### Your task
Starting at the line that contains "Al4PSb2As (Pmm2) /" in the listing below, write out every line word for word until you have written the line that contains "InGaAl2S6 (R3) /".

### Source material
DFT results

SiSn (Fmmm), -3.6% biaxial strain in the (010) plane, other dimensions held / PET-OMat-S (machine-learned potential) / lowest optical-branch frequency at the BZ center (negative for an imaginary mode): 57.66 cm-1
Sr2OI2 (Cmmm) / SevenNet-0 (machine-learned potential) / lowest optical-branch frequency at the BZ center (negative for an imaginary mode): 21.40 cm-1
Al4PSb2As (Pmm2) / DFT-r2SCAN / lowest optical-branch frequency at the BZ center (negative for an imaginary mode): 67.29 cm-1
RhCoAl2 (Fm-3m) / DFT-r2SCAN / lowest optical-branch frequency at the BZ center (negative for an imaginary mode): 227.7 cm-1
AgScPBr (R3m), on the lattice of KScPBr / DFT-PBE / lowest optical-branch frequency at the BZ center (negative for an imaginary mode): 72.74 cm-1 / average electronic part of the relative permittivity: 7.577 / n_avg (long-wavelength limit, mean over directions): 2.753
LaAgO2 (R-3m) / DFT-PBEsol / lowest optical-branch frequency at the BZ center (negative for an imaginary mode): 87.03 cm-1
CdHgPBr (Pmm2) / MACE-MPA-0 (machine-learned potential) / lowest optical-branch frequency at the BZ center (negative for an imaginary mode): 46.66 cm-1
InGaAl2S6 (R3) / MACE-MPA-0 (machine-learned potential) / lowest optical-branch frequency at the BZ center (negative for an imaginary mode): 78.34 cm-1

...

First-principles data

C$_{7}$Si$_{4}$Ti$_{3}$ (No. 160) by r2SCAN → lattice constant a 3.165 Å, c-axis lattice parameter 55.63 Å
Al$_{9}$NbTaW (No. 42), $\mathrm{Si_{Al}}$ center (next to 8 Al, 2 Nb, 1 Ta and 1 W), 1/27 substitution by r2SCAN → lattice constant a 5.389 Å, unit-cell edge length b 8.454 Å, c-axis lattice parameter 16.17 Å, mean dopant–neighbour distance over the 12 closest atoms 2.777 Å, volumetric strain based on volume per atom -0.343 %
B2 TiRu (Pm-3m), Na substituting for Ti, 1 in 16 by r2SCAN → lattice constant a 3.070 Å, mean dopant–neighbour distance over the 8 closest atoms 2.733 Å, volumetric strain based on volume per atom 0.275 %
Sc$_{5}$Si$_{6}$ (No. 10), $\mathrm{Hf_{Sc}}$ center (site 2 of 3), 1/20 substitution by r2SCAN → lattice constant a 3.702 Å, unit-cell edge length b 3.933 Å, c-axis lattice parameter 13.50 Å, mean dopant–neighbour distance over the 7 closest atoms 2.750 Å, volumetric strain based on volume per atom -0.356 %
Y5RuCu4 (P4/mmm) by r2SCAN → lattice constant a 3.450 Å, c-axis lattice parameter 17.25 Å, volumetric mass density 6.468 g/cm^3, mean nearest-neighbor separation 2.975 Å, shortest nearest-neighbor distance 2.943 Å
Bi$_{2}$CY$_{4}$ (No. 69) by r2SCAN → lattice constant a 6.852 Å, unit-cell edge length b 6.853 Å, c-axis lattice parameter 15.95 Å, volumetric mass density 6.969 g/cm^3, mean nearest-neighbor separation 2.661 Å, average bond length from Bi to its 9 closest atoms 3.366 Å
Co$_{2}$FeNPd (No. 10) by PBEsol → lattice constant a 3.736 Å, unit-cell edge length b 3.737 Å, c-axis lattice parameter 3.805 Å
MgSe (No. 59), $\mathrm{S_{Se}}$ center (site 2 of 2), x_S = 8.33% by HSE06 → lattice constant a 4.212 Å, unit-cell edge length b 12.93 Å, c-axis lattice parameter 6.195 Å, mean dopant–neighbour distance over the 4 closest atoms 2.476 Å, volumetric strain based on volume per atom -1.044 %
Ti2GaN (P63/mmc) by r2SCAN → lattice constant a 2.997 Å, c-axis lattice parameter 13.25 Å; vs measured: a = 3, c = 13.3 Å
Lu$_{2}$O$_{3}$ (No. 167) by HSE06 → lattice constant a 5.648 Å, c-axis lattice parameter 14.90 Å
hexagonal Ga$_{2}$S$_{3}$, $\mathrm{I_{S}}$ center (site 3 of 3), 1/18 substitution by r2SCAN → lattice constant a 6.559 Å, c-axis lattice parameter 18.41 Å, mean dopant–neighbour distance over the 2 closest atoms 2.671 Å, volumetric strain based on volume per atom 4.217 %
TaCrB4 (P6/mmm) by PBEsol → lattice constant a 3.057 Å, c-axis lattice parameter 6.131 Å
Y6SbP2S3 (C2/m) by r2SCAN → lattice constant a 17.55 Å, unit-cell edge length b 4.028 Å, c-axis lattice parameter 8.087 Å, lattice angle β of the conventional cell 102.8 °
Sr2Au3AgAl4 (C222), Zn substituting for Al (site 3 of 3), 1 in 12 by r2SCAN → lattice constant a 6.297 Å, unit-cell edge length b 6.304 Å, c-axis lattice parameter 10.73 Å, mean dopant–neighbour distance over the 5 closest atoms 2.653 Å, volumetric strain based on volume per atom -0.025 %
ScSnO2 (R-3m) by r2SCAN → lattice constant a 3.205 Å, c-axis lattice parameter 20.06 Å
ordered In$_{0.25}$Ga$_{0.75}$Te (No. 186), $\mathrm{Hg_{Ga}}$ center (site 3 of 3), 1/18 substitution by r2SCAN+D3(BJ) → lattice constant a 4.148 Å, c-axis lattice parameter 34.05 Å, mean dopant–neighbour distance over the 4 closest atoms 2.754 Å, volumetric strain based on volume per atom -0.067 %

...

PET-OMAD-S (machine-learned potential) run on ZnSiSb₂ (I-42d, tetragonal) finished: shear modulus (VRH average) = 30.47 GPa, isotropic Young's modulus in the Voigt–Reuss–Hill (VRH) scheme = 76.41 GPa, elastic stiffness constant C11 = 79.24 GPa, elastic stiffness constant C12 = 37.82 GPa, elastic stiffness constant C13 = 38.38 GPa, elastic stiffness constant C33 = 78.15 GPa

### Solved exercise
Al4PSb2As (Pmm2) / DFT-r2SCAN / lowest optical-branch frequency at the BZ center (negative for an imaginary mode): 67.29 cm-1
RhCoAl2 (Fm-3m) / DFT-r2SCAN / lowest optical-branch frequency at the BZ center (negative for an imaginary mode): 227.7 cm-1
AgScPBr (R3m), on the lattice of KScPBr / DFT-PBE / lowest optical-branch frequency at the BZ center (negative for an imaginary mode): 72.74 cm-1 / average electronic part of the relative permittivity: 7.577 / n_avg (long-wavelength limit, mean over directions): 2.753
LaAgO2 (R-3m) / DFT-PBEsol / lowest optical-branch frequency at the BZ center (negative for an imaginary mode): 87.03 cm-1
CdHgPBr (Pmm2) / MACE-MPA-0 (machine-learned potential) / lowest optical-branch frequency at the BZ center (negative for an imaginary mode): 46.66 cm-1
InGaAl2S6 (R3) / MACE-MPA-0 (machine-learned potential) / lowest optical-branch frequency at the BZ center (negative for an imaginary mode): 78.34 cm-1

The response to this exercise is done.